▸ **Exercise goal**:
Only those lines in the data below from the line containing "A: The c-axis lattice parameter is 13.96 Å." through the line containing "A: The c-axis lattice parameter is 13.40 Å.", both included, should be restated word for word.

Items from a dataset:
Simulation summary

Task: estimate the r2SCAN result for Ge replacing Te in chalcopyrite AgAlTe2 (1 in 16).
Answer: c-axis lattice parameter 12.02 Å, mean distance between the dopant and its 4 nearest neighbours 2.506 Å and volume change per atom -1.860 %

Task: estimate the r2SCAN result for Cd replacing Pd (site 4 of 4) in tetragonal Pd9ZnBi2 in P4/mmm (11.1% Cd).
Answer: c-axis lattice parameter 12.35 Å, mean distance between the dopant and its 12 nearest neighbours 2.901 Å and volume change per atom 3.156 %

Task: estimate the r2SCAN+D3(BJ) result for As replacing S (site 3 of 3) in monoclinic Hg6S5Te in C2 (1 in 15).
Answer: c-axis lattice parameter 19.34 Å, mean distance between the dopant and its 2 nearest neighbours 2.497 Å and volume change per atom -0.882 %

Q: What does r2SCAN give for Ge substituting for N in CsNO2 in P3121 (16.7% Ge)?
A: The c-axis lattice parameter is 7.932 Å, the mean distance between the dopant and its 2 nearest neighbours is 1.702 Å and the volume change per atom is 5.424 %.

Task: estimate the r2SCAN result for Bi replacing Te in tetragonal CsAgCdTe2 in I-4m2 (25% Bi).
Answer: c-axis lattice parameter 16.43 Å, mean distance between the dopant and its 4 nearest neighbours 2.921 Å and volume change per atom 0.568 %

Q: What does HSE06 give for Br substituting for O in YBiO3 in R3c (8.33% Br)?
A: The c-axis lattice parameter is 15.96 Å, the mean distance between the dopant and its 4 nearest neighbours is 3.012 Å and the volume change per atom is 11.47 %.

Task: estimate the r2SCAN result for Tl replacing In in rhombohedral InBiTe2 in R3m (1 in 7) (remark: doubtful).
Answer: c-axis lattice parameter 24.88 Å

Task: estimate the PBEsol result for Sn replacing Ga (site 1 of 3) in orthorhombic La2Rh3PdGa4 in C222 (1 in 12).
Answer: c-axis lattice parameter 10.27 Å, mean distance between the dopant and its 4 nearest neighbours 2.638 Å and volume change per atom 1.230 %

Q: What does r2SCAN give for Sb replacing Sn (site 1 of 2) in tetragonal ordered Sn0.25Si0.25Ge0.5 in P-4m2 (25% Sb) (remark: doubtful)?
A: The c-axis lattice parameter is 23.39 Å.

Q: What does r2SCAN give for Hf replacing Re in tetragonal ReSTe in I-4m2 (1 in 8)?
A: The c-axis lattice parameter is 10.31 Å, the mean distance between the dopant and its 3 nearest neighbours is 2.421 Å and the volume change per atom is 2.607 %.

Task: estimate the r2SCAN result for Zr replacing La in tetragonal La2Cu2O5 in P4_2/m (1 in 8).
Answer: c-axis lattice parameter 5.559 Å and volume change per atom -1.874 %

Q: What does r2SCAN give for Ag replacing Cu in rhombohedral KNa2Cu3P2 in R-3m (1 in 12) (remark: doubtful)?
A: The c-axis lattice parameter is 19.49 Å.

Task: estimate the r2SCAN result for Cl substituting for O (next to 2 Nb) in K3Nb2BiO9 in P-3m1 (1 in 18).
Answer: c-axis lattice parameter 7.199 Å, mean distance between the dopant and its 2 nearest neighbours 2.575 Å and volume change per atom 6.965 %

Q: What does PBEsol give for tetragonal NaHg2GaO4 in I-42m (remark: doubtful)?
A: The c-axis lattice parameter is 8.885 Å.

Q: What does HSE06 give for orthorhombic Hg2GeTe4 in Fmm2?
A: The c-axis lattice parameter is 11.69 Å, the theoretical density is 6.627 g/cm³, the mean nearest-neighbour distance is 2.667 Å and the mean interatomic distance between mercury and its 4 nearest neighbouring atoms is 2.843 Å.

Q: What does r2SCAN+D3(BJ) give for P replacing O in CdI2-type NiO2 (1 in 18) (remark: doubtful)?
A: The c-axis lattice parameter is 4.256 Å and the volume change per atom is -0.640 %.

Task: estimate the PBEsol result for orthorhombic Li2AgAsSe2S2 in Fmm2 (remark: doubtful).
Answer: c-axis lattice parameter 10.73 Å

Task: estimate the r2SCAN+D3(BJ) result for In3GaSe2S2 in Cm (remark: doubtful).
Answer: c-axis lattice parameter 9.573 Å

Q: What does HSE06 give for tetragonal Rb2NaZrOF5 in I4mm (remark: doubtful: two programs disagree under PBEsol)?
A: The c-axis lattice parameter is 8.849 Å.

Q: What does r2SCAN give for Zn replacing Ga (next to 5 Ga) in tetragonal BaCoGa6 in P4/mmm (16.7% Zn) (remark: doubtful)?
A: The c-axis lattice parameter is 8.229 Å.

Q: What does r2SCAN give for As substituting for O in rutile SnO2 in P42/mnm (12.5% As)?
A: The c-axis lattice parameter is 3.313 Å, the mean distance between the dopant and its 3 nearest neighbours is 2.371 Å and the volume change per atom is 16.04 %.

Q: What does HSE06 give for LiFeHf2O6 in R3 (remark: doubtful: two programs disagree under PBEsol)?
A: The c-axis lattice parameter is 13.96 Å.

Q: What does r2SCAN+rVV10 give for As replacing Se (next to 3 Ti) in trigonal TiMoSe2Te2 in P3m1 (1 in 8) (remark: doubtful: two programs disagree under rev-vdW-DF2)?
A: The c-axis lattice parameter is 13.40 Å.

Task: estimate the r2SCAN result for Bi replacing Al in rhombohedral Al6Ge5 in R-3c (8.33% Bi).
Answer: c-axis lattice parameter 11.76 Å, mean distance between the dopant and its 5 nearest neighbours 2.909 Å and volume change per atom 3.873 %

Q: What does r2SCAN give for monoclinic Ca2Pd2CuGe3 in Pm?
A: The c-axis lattice parameter is 8.919 Å, the theoretical density is 6.184 g/cm³, the mean nearest-neighbour distance is 2.603 Å and the mean interatomic distance between calcium and its 14 nearest neighbouring atoms is 3.233 Å.

Q: What does PBEsol give for triclinic TlCrBF6 in P1?
A: The c-axis lattice parameter is 6.812 Å, the theoretical density is 4.002 g/cm³, the mean nearest-neighbour distance is 1.679 Å and the mean interatomic distance between thallium and its 2 nearest neighbouring atoms is 2.560 Å.

Q: What does r2SCAN+rVV10 give for Sn replacing Ge in orthorhombic GeF2 in P2_12_12_1 (25% Sn) (remark: doubtful)?
A: The c-axis lattice parameter is 7.972 Å, the mean distance between the dopant and its 2 nearest neighbours is 2.146 Å and the volume change per atom is 3.356 %.

Task: estimate the HSE06 result for monoclinic BiSb3S6 in P2_1/m (remark: doubtful).
Answer: c-axis lattice parameter 11.98 Å

Q: What does r2SCAN give for N replacing O (next to 1 Ti and 2 W) in tetragonal HfWTi2O8 in P-4m2 (6.25% N) (remark: doubtful: the cells may differ in a second way, such as a distortion that only some of them made, so their differences needn't come from the stated change)?
A: The c-axis lattice parameter is 9.609 Å, the mean distance between the dopant and its 3 nearest neighbours is 1.938 Å and the volume change per atom is 2.765 %.

Q: What does r2SCAN give for AuAgPd2In2 in Cm?
A: The c-axis lattice parameter is 5.745 Å, the theoretical density is 11.79 g/cm³, the mean nearest-neighbour distance is 2.784 Å and the mean interatomic distance between silver and its 14 nearest neighbouring atoms is 3.038 Å.

Q: What does r2SCAN give for As replacing Nb (7-fold site) in tetragonal Nb5Te4 in I4/m (1 in 15) (remark: doubtful: the cells may differ in a second way, such as a distortion that only some of them made, so their differences needn't come from the stated change)?
A: The c-axis lattice parameter is 4.241 Å, the mean distance between the dopant and its 7 nearest neighbours is 2.806 Å and the volume change per atom is 9.738 %.

Task: estimate the HSE06 result for Ir replacing Ge in scheelite-type HfGeO4 (25% Ir).
Answer: c-axis lattice parameter 10.44 Å, mean distance between the dopant and its 4 nearest neighbours 1.947 Å and volume change per atom 1.374 %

▸ **Answer section**:
A: The c-axis lattice parameter is 13.96 Å.

Q: What does r2SCAN+rVV10 give for As replacing Se (next to 3 Ti) in trigonal TiMoSe2Te2 in P3m1 (1 in 8) (remark: doubtful: two programs disagree under rev-vdW-DF2)?
A: The c-axis lattice parameter is 13.40 Å.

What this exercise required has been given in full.